* _WORK ORDER_:
Within the entries below, every line containing "sulfide" is to be copied.

* _INPUT DATA_:

'''

Properties predicted by machine learning

Crystal & Space group & Functional & Remark & Result \\
\hline
Y$_8$MgZnCu$_9$O$_{22}$ & P1, #1 & ML-HSE06 & - & predicted bandgap energy 1.43 eV \\
La$_5$Rh$_2$Au$_5$(40$\bar{1}$) & C2/m, #12 & ML-r2SCAN & - & electron work function 3.03 eV \\
RuO$_2$(110)/MgRh$_2$O$_4$(100) & - & ML-r²SCAN+rVV10 & this method failed a lab check & work of separation 2.56 J/m^2 \\
Yb$_3$FeAl$_2$O$_9$(20$\bar{1}$) & C2/m, #12 & ML-r²SCAN+U & - & ionization potential (IP) 6.14 eV \\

## Al7GeMg2S12V (P-1), temperature: 300
ML-r²SCAN+D4 results
average lattice thermal conductivity κ_L at 300 K without isotope scattering (Boltzmann transport equation, r2SCAN): 5.0 W/mK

ML estimates (not calculations):

With ML-r2SCANh, we obtain for La2Hf2O7 [P21] a high-frequency dielectric constant ε<sub>∞</sub> of 4.14.

With ML-r²SCAN, we obtain for Zn2Se3O8 [C2/c] a high-frequency dielectric constant ε<sub>∞</sub> of 3.47.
Output of a DFT surrogate for real and hypothetical materials:

Calculations on Sr₂FeO₃Br [No. 129] with ML-r2SCAN+U+rVV10 (remark: without LO-TO splitting) yield a top zone-centre optical mode of 656 cm-1.
With ML-r²SCAN, we obtain for NaAgSiF₆ [No. 33] (remark: without LO-TO splitting) a top zone-centre optical mode of 773 cm-1.
Calculations on SrSeS₂ [No. 113] with ML-r2SCAN+rVV10 (remark: without LO-TO splitting) yield a top zone-centre optical mode of 382 cm-1.
With ML-r²SCAN, we obtain for Gd₁₁Lu₅Br₂₄ (gadolinium lutetium bromide) [No. 5] (remark: without LO-TO splitting) a top zone-centre optical mode of 211 cm-1.
With ML-r²SCAN, we obtain for RaGa2O4 [Cc] (remark: without LO-TO splitting) a top zone-centre optical mode of 777 cm-1.
With ML-r²SCAN, we obtain for Mg2WO4(SeO3) [P21] (remark: without LO-TO splitting) a top zone-centre optical mode of 989 cm-1.
Calculations on Sr2MnTiO5 [Ima2] with ML-r2SCAN+U (remark: without LO-TO splitting) yield a top zone-centre optical mode of 757 cm-1.
Calculations on Pb3MnO4 [Pmn21] with ML-r²SCAN (remark: without LO-TO splitting) yield a top zone-centre optical mode of 558 cm-1.
Calculations on Rb2PuMn2Br5O5 [P-1] with ML-r2SCAN+rVV10 (remark: without LO-TO splitting) yield a top zone-centre optical mode of 854 cm-1.
With ML-r2SCANh, we obtain for LiTl2ZnAlS4 [C222] (remark: without LO-TO splitting) a top zone-centre optical mode of 480 cm-1.
Calculations on Mn₃ZnH₄O₆ [No. 2] with ML-PBE0 (remark: without LO-TO splitting) yield a top zone-centre optical mode of 3354 cm-1.
With ML-r2SCAN0, we obtain for HfSnO4 [I-4m2] (remark: without LO-TO splitting) a top zone-centre optical mode of 768 cm-1.
With ML-r²SCAN, we obtain for AlCaGaC₂ (aluminum calcium gallium carbide) [No. 14] (remark: without LO-TO splitting) a top zone-centre optical mode of 717 cm-1.
Calculations on Ag₂TiGe₄O₁₁·2H₂O [No. 90] with ML-r²SCAN (remark: without LO-TO splitting) yield a top zone-centre optical mode of 3435 cm-1.
Calculations on Nd2ScInS6 [R3] with ML-r²SCAN (remark: without LO-TO splitting) yield a top zone-centre optical mode of 336 cm-1.
With ML-r²SCAN, we obtain for Th₄Ti₇WC₁₀ (thorium titanium tungsten carbide) [No. 11] (remark: without LO-TO splitting) a top zone-centre optical mode of 723 cm-1.
Calculations on Li4LaMn3Ge2O11 [Pnma] with ML-r2SCAN+U (remark: without LO-TO splitting) yield a top zone-centre optical mode of 788 cm-1.
With ML-r2SCAN+rVV10, we obtain for C7H7NiN7O [Cc] (remark: without LO-TO splitting) a top zone-centre optical mode of 3422 cm-1.
Calculations on TlBeCrS₃ (thallium beryllium chromium sulfide) [No. 2] with ML-HSEsol (remark: without LO-TO splitting) yield a top zone-centre optical mode of 585 cm-1.
With ML-r²SCAN, we obtain for TmMn₃NiO₈ (thulium manganese nickel oxide) [No. 100] (remark: without LO-TO splitting) a top zone-centre optical mode of 700 cm-1.
Calculations on As₂TeSe₄ [No. 62] with ML-r²SCAN (remark: without LO-TO splitting) yield a top zone-centre optical mode of 284 cm-1.
Calculations on Ag₂CdGeSe₃S [No. 8] with ML-r2SCAN+rVV10 (remark: without LO-TO splitting) yield a top zone-centre optical mode of 353 cm-1.
Calculations on SnS (tin sulfide) [No. 146] with ML-r2SCAN+rVV10 (remark: without LO-TO splitting) yield a top zone-centre optical mode of 274 cm-1.
With ML-r²SCAN, we obtain for Nd2Si2O7 [P21/c] (remark: without LO-TO splitting) a top zone-centre optical mode of 1088 cm-1.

Estimates, from a fitted model

Columns: ML-estimated E_g [eV]; ML-estimated melting point [K]
Zr<sub>0.92</sub>Sr<sub>0.08</sub>O<sub>2</sub> (P4<sub>2</sub>/nmc) 5.55 2436
ReCl<sub>3.4</sub>F<sub>0.6</sub> 1.42 563
Ba0.1Ca0.9O 6.22 2633
Cs<sub>3</sub>Bi<sub>0.6</sub>Sb<sub>1.4</sub>Cl<sub>9</sub> 2.81 888
CsCdAsO<sub>0.25</sub>Se<sub>2.75</sub> 2.00 847
TbMnF<sub>5</sub> 6.54 1278
ZnCu2Sn0.04Ge0.96S4 2.09 1303
Na<sub>4</sub>Hf<sub>3</sub>S<sub>14</sub> 2.45 1046
Al0.3In0.7N 2.01 1862
Al<sub>2</sub>NiSe<sub>4</sub> 1.32 1395
CsPbI<sub>0.24</sub>F<sub>2.76</sub> 3.83 841
Cu<sub>0.68</sub>Ag<sub>0.3</sub>In<sub>0.5</sub>Al<sub>0.5</sub>Te<sub>2</sub> 1.40 1088
La0.9Y2.1GaCuSe7 1.70 1415
Mg<sub>0.97</sub>Ga<sub>1.98</sub>S<sub>0.5</sub>O<sub>3.5</sub> 4.53 1863
ZnSb<sub>0.8</sub>Bi<sub>0.2</sub> 0.46 794
Si0.046Ge0.6426Sb0.3024Sn0.009 0.53 687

Approximate values from a learned model for known or invented materials (not first-principles results):

When monolayer GeSe on NiSi2(111) is calculated with ML-r2SCAN+rVV10, the unrelaxed work of separation is 1.09 J/m².
When 1L-ZrSe₃ in contact with Ti (101̄1) is calculated with ML-r2SCAN+rVV10, the unrelaxed work of separation is 5.41 J/m².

'''

* _TASK RESULT_:
Calculations on TlBeCrS₃ (thallium beryllium chromium sulfide) [No. 2] with ML-HSEsol (remark: without LO-TO splitting) yield a top zone-centre optical mode of 585 cm-1.
Calculations on SnS (tin sulfide) [No. 146] with ML-r2SCAN+rVV10 (remark: without LO-TO splitting) yield a top zone-centre optical mode of 274 cm-1.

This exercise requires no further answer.